• ACTIVITY:
Search the records below for the line containing "Si 5.06 12.235 12.785". Write out that line and every line after it exactly as written.
GIVEN DATA Block Start
Relaxed structures from a DFT study of the etch step (*CH2)2(*O)SiF + HCl(g) → (*CH2)(*O)SiClF + *CH3 (HCl breaking the Si-C back bond; CH2 in place of two of the site's O neighbours) on α-cristobalite SiO2(101) with 4.9 single silanols per nm²

They can include metastable forms and reference structures, such as a clean host or a free molecule. Learned potentials proposed many of the starting structures, and made any amorphous part.

A slab (C2ClFH20O61Si32), relaxed in r2SCAN+rVV10 with the first 40 atoms held:
117
Lattice="12.8567 0 0 -2.0524 12.6918 0 0 0 25" pbc="T T F"
H 7.08 2.814 6
H 3.353 5.987 6
H -0.375 9.16 6
H 8.755 12.333 6
H 1.73 0.184 6.474
H 10.859 3.357 6.474
H 7.132 6.53 6.474
H 3.405 9.703 6.474
O 5.86 1.102 7.332
O 2.133 4.275 7.332
O 11.262 7.448 7.332
O 7.535 10.621 7.332
Si 6.589 2.542 7.355
Si 2.862 5.715 7.355
Si -0.866 8.888 7.355
Si 8.264 12.061 7.355
Si 2.254 0.295 7.843
O 9.267 0.518 7.774
Si 11.383 3.467 7.843
O 5.539 3.691 7.774
Si 7.656 6.64 7.843
O 1.812 6.864 7.774
Si 3.929 9.813 7.843
O 10.941 10.037 7.774
O 0 2.816 7.898
O 9.129 5.989 7.898
O 5.402 9.162 7.898
O 1.675 12.335 7.898
Si 5.232 0.017 8.345
O 2.383 1.84 8.29
Si 1.505 3.19 8.345
O 11.512 5.013 8.29
Si 10.634 6.363 8.345
O 7.785 8.186 8.29
Si 6.907 9.536 8.345
O 4.058 11.358 8.29
O 7.806 2.577 8.414
O 4.078 5.75 8.414
O 0.351 8.923 8.414
O 9.481 12.096 8.414
Si 10.778 11.239 8.849
Si 9.1 1.713 8.862
O 10.407 2.669 8.866
Si 5.378 4.892 8.852
O 6.679 5.849 8.864
Si 1.649 8.064 8.851
O 2.954 9.018 8.866
O -0.774 12.191 8.864
O 5.242 0.63 9.839
O 1.568 3.915 9.784
O 10.665 7.011 9.82
O 6.92 10.151 9.835
O 1.448 7.488 10.348
O 10.561 10.674 10.346
O 8.881 1.144 10.367
O 5.204 4.312 10.353
O 0.322 2.147 11.17
Si 0.934 3.64 11.23
O 9.172 5.367 11.213
Si 4.532 0.438 11.282
Si 9.986 6.767 11.256
O 5.512 8.465 11.291
Si 6.264 9.901 11.282
O 1.695 11.704 11.285
O 3.458 1.656 11.497
O -0.177 4.76 11.575
O 8.993 7.989 11.598
O 5.232 11.092 11.622
O 11.051 0.811 11.829
Si 9.527 1.35 11.852
Si 5.684 4.489 11.89
Si 1.919 7.679 11.884
Si 11.084 10.852 11.867
O -0.328 10.162 12.045
O 7.166 3.886 12.129
O 3.391 7.053 12.107
O 9.59 2.943 12.186
Si 12.558 1.127 12.263
Si 8.718 4.289 12.341
O 5.771 6.046 12.301
O 2.051 9.241 12.277
O -1.563 12.409 12.261
H 6.248 1.601 12.432
O 2.083 3.747 12.364
O 11.139 6.75 12.39
Si 4.93 7.419 12.384
O 7.431 9.946 12.403
Si 1.193 10.608 12.368
C 5.777 0.628 12.615
Si 3.317 2.751 12.687
Si -0.398 5.88 12.732
O 4.656 3.654 12.824
O 0.871 6.878 12.822
Si 8.762 9.098 12.757
O 10.016 10.119 12.84
Si 5.1 12.139 12.866
C 8.694 0.392 13.195
H 5.278 0.717 13.586
H 7.401 12.4 13.588
O -0.207 1.834 13.734
O 8.943 4.947 13.816
O 1.369 11.31 13.827
O 5.053 8.063 13.883
H 8.455 1.09 14.007
H 0.673 1.81 14.137
O 2.909 1.996 14.078
H 9.855 4.93 14.14
O -0.746 5.136 14.139
H 3.151 1.068 14.178
H 5.935 8.283 14.21
O 8.434 8.378 14.176
F 4.768 11.248 14.155
H -0.414 4.238 14.251
H 8.784 7.494 14.329
H 1.744 10.745 14.521
H 3.714 8.706 14.892
Cl 2.711 8.986 15.689

A slab (C2ClFH20O61Si32), relaxed in r2SCAN+rVV10 with the first 40 atoms held:
117
Lattice="12.8567 0 0 -2.0524 12.6918 0 0 0 25" pbc="T T F"
H 7.08 2.814 6
H 3.353 5.987 6
H -0.375 9.16 6
H 8.755 12.333 6
H 1.73 0.184 6.474
H 10.859 3.357 6.474
H 7.132 6.53 6.474
H 3.405 9.703 6.474
O 5.86 1.102 7.332
O 2.133 4.275 7.332
O 11.262 7.448 7.332
O 7.535 10.621 7.332
Si 6.589 2.542 7.355
Si 2.862 5.715 7.355
Si -0.866 8.888 7.355
Si 8.264 12.061 7.355
Si 2.254 0.295 7.843
O 9.267 0.518 7.774
Si 11.383 3.467 7.843
O 5.539 3.691 7.774
Si 7.656 6.64 7.843
O 1.812 6.864 7.774
Si 3.929 9.813 7.843
O 10.941 10.037 7.774
O 0 2.816 7.898
O 9.129 5.989 7.898
O 5.402 9.162 7.898
O 1.675 12.335 7.898
Si 5.232 0.017 8.345
O 2.383 1.84 8.29
Si 1.505 3.19 8.345
O 11.512 5.013 8.29
Si 10.634 6.363 8.345
O 7.785 8.186 8.29
Si 6.907 9.536 8.345
O 4.058 11.358 8.29
O 7.806 2.577 8.414
O 4.078 5.75 8.414
O 0.351 8.923 8.414
O 9.481 12.096 8.414
Si 10.776 11.241 8.841
Si 9.102 1.712 8.865
O 10.407 2.67 8.865
Si 5.379 4.892 8.852
O 6.68 5.848 8.863
Si 1.649 8.064 8.852
O 2.952 9.02 8.865
O -0.772 12.187 8.868
O 5.215 0.623 9.845
O 1.566 3.913 9.783
O 10.678 7.019 9.816
O 6.933 10.152 9.834
O 5.212 4.302 10.349
O 10.527 10.674 10.332
O 8.913 1.139 10.374
O 1.447 7.495 10.35
O 0.391 2.107 11.188
Si 0.962 3.618 11.238
O 9.239 5.333 11.2
Si 4.567 0.437 11.32
Si 10.023 6.747 11.257
O 5.543 8.458 11.293
Si 6.295 9.889 11.289
O 1.773 11.677 11.373
O 3.478 1.631 11.588
O -0.167 4.712 11.606
O 9.008 7.946 11.619
Si 2.862 5.715 7.355
Si -0.866 8.888 7.355
Si 8.264 12.061 7.355
Si 2.254 0.295 7.843
O 9.267 0.518 7.774
Si 11.383 3.467 7.843
O 5.539 3.691 7.774
Si 7.656 6.64 7.843
O 1.812 6.864 7.774
Si 3.929 9.813 7.843
O 10.941 10.037 7.774
O 0 2.816 7.898
O 9.129 5.989 7.898
O 5.402 9.162 7.898
O 1.675 12.335 7.898
Si 5.232 0.017 8.345
O 2.383 1.84 8.29
Si 1.505 3.19 8.345
O 11.512 5.013 8.29
Si 10.634 6.363 8.345
O 7.785 8.186 8.29
Si 6.907 9.536 8.345
O 4.058 11.358 8.29
O 7.806 2.577 8.414
O 4.078 5.75 8.414
O 0.351 8.923 8.414
O 9.481 12.096 8.414
Si 9.104 1.721 8.849
Si 10.775 11.239 8.848
O 10.409 2.672 8.864
Si 5.38 4.893 8.851
O 6.682 5.849 8.863
Si 1.649 8.067 8.857
O 2.954 9.018 8.864
O -0.773 12.187 8.867
O 5.275 0.633 9.833
O 1.527 3.78 9.849
O 10.684 7.006 9.821
O 6.932 10.172 9.826
O 8.889 1.159 10.346
O 10.52 10.675 10.34
O 5.2 4.327 10.352
O 1.449 7.523 10.367
O 9.272 5.274 11.19
O 5.474 8.499 11.227
Si 4.622 0.378 11.282
O 0.115 2.115 11.337
Si 0.912 3.525 11.318
Si 10.015 6.711 11.251
Si 6.268 9.911 11.269
O 1.771 11.658 11.255
O 3.614 1.597 11.603
O 8.954 7.877 11.59
O 5.259 11.116 11.623
O -0.108 4.737 11.652
Si 9.401 1.334 11.87
Si 5.69 4.536 11.882
Si 1.925 7.713 11.906
Si 11.03 10.807 11.866
O 10.864 0.679 12.036
O -0.349 10.174 11.985
O 7.171 3.933 12.105
O 3.398 7.097 12.12
O 9.544 2.891 12.289
Si 8.721 4.277 12.35
O 5.79 6.101 12.273
O 5.769 0.37 12.418
Si 12.39 1.053 12.416
O 2.081 3.55 12.434
O 11.167 6.733 12.388
Si 4.943 7.472 12.369
O 2.016 9.266 12.35
O 7.436 9.887 12.389
Si 1.156 10.64 12.354
O -1.709 12.344 12.356
Si 8.736 8.995 12.742
O 8.354 0.576 12.833
Si 3.423 2.703 12.776
O 4.658 3.747 12.832
Si -0.364 5.882 12.764
O 10.021 9.976 12.821
Si 5.06 12.235 12.785
O 0.888 6.901 12.853
O 8.936 5.017 13.793
O 5.116 8.169 13.832
O 1.226 11.414 13.779
O 12.55 1.733 13.882
H 9.836 4.975 14.145
H 3.382 1.002 14.187
O 3.274 1.961 14.206
O -0.711 5.189 14.201
H 8.614 7.303 14.191
H 6.018 8.227 14.172
O 8.416 8.248 14.153
O 4.949 11.539 14.24
H 4.593 10.645 14.274
H -0.336 4.315 14.359
H 7.839 11.556 14.447
H 0.578 11.118 14.456
H -0.119 1.134 14.627
H 0.003 8.796 14.636
H 11.105 8.851 14.882
H 10.698 0.325 15.042
C -0.788 9.09 15.33
C 8.034 12.162 15.332
O -0.681 10.53 15.462
H 7.073 12.537 15.686
B -1.791 11.275 15.793
O 9.869 10.664 15.909
O -1.649 12.632 15.994
H 0.437 12.639 16.048
H 1.692 1.511 16.194
C 8.704 11.341 16.405
C 1.647 0.469 16.506
H -0.658 7.33 16.53
C -0.615 8.412 16.667
H 8.041 10.548 16.754
H 0.348 8.664 17.113
H 8.986 11.961 17.261
H 11.444 8.704 17.351
C 1.684 0.328 18.009
H -0.409 11.968 18.3
H 2.609 0.751 18.403
H 0.842 0.849 18.466

A slab (BC6H31O67Si32), relaxed in r2SCAN+rVV10 with the first 40 atoms held:
137
Lattice="12.8567 0 0 -2.0524 12.6918 0 0 0 25" pbc="T T F"
H 7.08 2.814 6
H 3.353 5.987 6
H -0.375 9.16 6
H 8.755 12.333 6
H 1.73 0.184 6.474
H 10.859 3.357 6.474
H 7.132 6.53 6.474
H 3.405 9.703 6.474
O 5.86 1.102 7.332
O 2.133 4.275 7.332
O 11.262 7.448 7.332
GIVEN DATA Block End
• RESPONSE:
Si 5.06 12.235 12.785
O 0.888 6.901 12.853
O 8.936 5.017 13.793
O 5.116 8.169 13.832
O 1.226 11.414 13.779
O 12.55 1.733 13.882
H 9.836 4.975 14.145
H 3.382 1.002 14.187
O 3.274 1.961 14.206
O -0.711 5.189 14.201
H 8.614 7.303 14.191
H 6.018 8.227 14.172
O 8.416 8.248 14.153
O 4.949 11.539 14.24
H 4.593 10.645 14.274
H -0.336 4.315 14.359
H 7.839 11.556 14.447
H 0.578 11.118 14.456
H -0.119 1.134 14.627
H 0.003 8.796 14.636
H 11.105 8.851 14.882
H 10.698 0.325 15.042
C -0.788 9.09 15.33
C 8.034 12.162 15.332
O -0.681 10.53 15.462
H 7.073 12.537 15.686
B -1.791 11.275 15.793
O 9.869 10.664 15.909
O -1.649 12.632 15.994
H 0.437 12.639 16.048
H 1.692 1.511 16.194
C 8.704 11.341 16.405
C 1.647 0.469 16.506
H -0.658 7.33 16.53
C -0.615 8.412 16.667
H 8.041 10.548 16.754
H 0.348 8.664 17.113
H 8.986 11.961 17.261
H 11.444 8.704 17.351
C 1.684 0.328 18.009
H -0.409 11.968 18.3
H 2.609 0.751 18.403
H 0.842 0.849 18.466

A slab (BC6H31O67Si32), relaxed in r2SCAN+rVV10 with the first 40 atoms held:
137
Lattice="12.8567 0 0 -2.0524 12.6918 0 0 0 25" pbc="T T F"
H 7.08 2.814 6
H 3.353 5.987 6
H -0.375 9.16 6
H 8.755 12.333 6
H 1.73 0.184 6.474
H 10.859 3.357 6.474
H 7.132 6.53 6.474
H 3.405 9.703 6.474
O 5.86 1.102 7.332
O 2.133 4.275 7.332
O 11.262 7.448 7.332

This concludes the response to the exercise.